Scan the records for the string "energy" and state how many lines contain it, using the number alone.

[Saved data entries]
- - -

| formula | system | method | remark | thermodynamic threshold energy at 0 K [eV] |
|---|---|---|---|---|
| gas-phase DEA reaction GeH2(CO) + e⁻ → GeH(CO)⁻ + H | - | CCSD(T)//ωB97X-D3(BJ) | not checked against measurements | 1.36 |
| gas-phase dissociative electron attachment e⁻ + Ga(OEt)2 → Ga(OEt) + OEt⁻ | - | ωB97M-V//ωB97X-D3(BJ) | not checked against measurements | -0.16 |
| F⁺ fragment ion production via e⁻ + TiOF2 → TiOF + F⁺ + 2e⁻ in the gas phase | - | ωB97M-V//ωB97X-D3(BJ) | not checked against measurements | 23.62 |
| reaction GaBr2I(g) + e⁻ → GaBr2⁺(g) + I(g) + 2e⁻ | - | CCSD(T)//ωB97X-D3(BJ) | not checked against measurements | 10.64 |
| gas-phase dissociative electron attachment e⁻ + Nb(NtBu)Br → NbBr + NtBu⁻ | - | B2GP-PLYP-D3(BJ)//ωB97X-D3(BJ) | not checked against measurements | 5.57 |
| the gas-phase dissociative ionization e⁻ + BMe2(NEt2) → BMe(NEt2) + CH3⁺ + 2 e⁻ | - | B2GP-PLYP-D3(BJ)//ωB97X-D3(BJ) | not checked against measurements | 14.04 |
| dissociation of an isolated TiCl2(NH2) molecule into TiCl(NH2) and Cl⁻ upon capture of a free electron | - | CCSD(T)//ωB97X-D3(BJ) | not checked against measurements | 1.43 |
| dissociation of an isolated SnH(SiH3) molecule into Sn(SiH3) and H⁻ upon capture of a free electron | - | B2GP-PLYP-D3(BJ)//ωB97X-D3(BJ) | not checked against measurements | 1.96 |
| reaction BiBr(g) + e⁻ → Bi⁺(g) + Br⁻(g) + e⁻ | - | PBE0-D3(BJ)//ωB97X-D3(BJ) | not checked against measurements; an atom's spin-orbit lowering may be too small | 6.82 |
| gas-phase dissociative ionization e⁻ + SnH(NMe2) → SnH⁺ + NMe2 + 2 e⁻ | - | CCSD(T)//ωB97X-D3(BJ) | not checked against measurements | 10.09 |
| gas-phase dissociative electron capture by [HfCl4(py)] producing [HfCl4]⁻ and neutral pyridine | py: pyridine | ωB97M-V//ωB97X-D3(BJ) | not checked against measurements | -0.15 |
| gas-phase dissociative ionization e⁻ + AlCl(NMe2) → Al(NMe2)⁺ + Cl + 2 e⁻ | - | r2SCAN-D4//ωB97X-D3(BJ) | not checked against measurements | 11.33 |
| the gas-phase dissociative electron attachment e⁻ + TaCl5(NCMe) → TaCl5⁻ + MeCN | NCMe: acetonitrile | r2SCAN-D4//ωB97X-D3(BJ) | not checked against measurements | -1.50 |
| gas-phase dissociative ionization e⁻ + SnCl3(OEt) → SnCl2(OEt)⁺ + Cl + 2 e⁻ | - | ωB97M-V//ωB97X-D3(BJ) | not checked against measurements | 11.81 |
| dissociation of an isolated MoSCl3 molecule into MoSCl2 and Cl⁻ upon capture of a free electron | - | ωB97M-V//ωB97X-D3(BJ) | not checked against measurements | -0.31 |
| H⁺ fragment ion production via e⁻ + SiHClBrI → SiClBrI + H⁺ + 2e⁻ in the gas phase | - | B2GP-PLYP-D3(BJ)//ωB97X-D3(BJ) | not checked against measurements | 17.18 |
DFT results

Formula; System; Theory; Remark; Result
a-In–Ga–Zn–O with cation ratio In:Ga:Zn = 3:1:1; "In atom (bonded to 6 O; to 7 O without the defect; 3.04 Å from the defect) at interstitial H (charge -1; as H on metal; nearest metals In at 2.0 Å, In at 2.0 Å, In at 2.8 Å, In at 2.9 Å and In at 3.0 Å)"; DFT (r2SCAN); "such values missed their lab check, which had only other elements; a learned potential made the glass; usually not the lowest form at this charge; includes a lasting rearrangement of the glass"; "C_Q(¹¹⁵In) 144 MHz; EFG tensor asymmetry 0.86"
aqueous conversion of [VOF(OH)2] (tetrahedral, singlet) to [VO2F(H2O)2] (trigonal bipyramidal, singlet); balancing H2O in the liquid state; LC-ωPBE-D3(BJ)/SMD//B3LYP-D4 with no outer waters; not checked against measurements; ΔG° at 25 °C 27.1 kJ/mol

We ran r²SCAN+rVV10 on Ba2AgO2Cl (space group R-3m) and found that its unsigned quadrupole coupling constant (QCC) of Cl is 0.149 MHz and its highest-frequency Cl NQR line is 0.074 MHz.
We ran DFT (r2SCAN) on AgSiBO4 (space group I-4) and found that its energy spacing of the two uppermost valence bands is 0.55 eV.
When C8H12BClN4Se2Zn (space group P-1) is calculated with r²SCAN+rVV10, the Vzz at the Zn nucleus is 7.72 ×10²¹ V/m², the ηQ(Zn) is 0.21, the unsigned quadrupole coupling constant (QCC) of Zn is 22.8 MHz, the highest-frequency Zn NQR line is 6.78 MHz, the Vzz at the B nucleus is -1.41 ×10²¹ V/m² and the ηQ(B) is 0.76.
When Sr3In4Bi4 (space group Immm) is calculated with r²SCAN+rVV10, the centroid of the occupied Bi 6p PDOS (EF = 0) is -2.42 eV.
Computed values

Task: estimate the r²SCAN result for Dy1 Pt1 Sb1 (No. 216) (remark: 4f levels left out).
Answer: linear pressure coefficient of Eg 72.9 meV/GPa, calculated slope of Eg versus the natural logarithm of volume -8.05 eV, calculated direct-gap volume deformation potential aV -8.05 eV and bulk modulus B 110 GPa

- - -

Solution: 2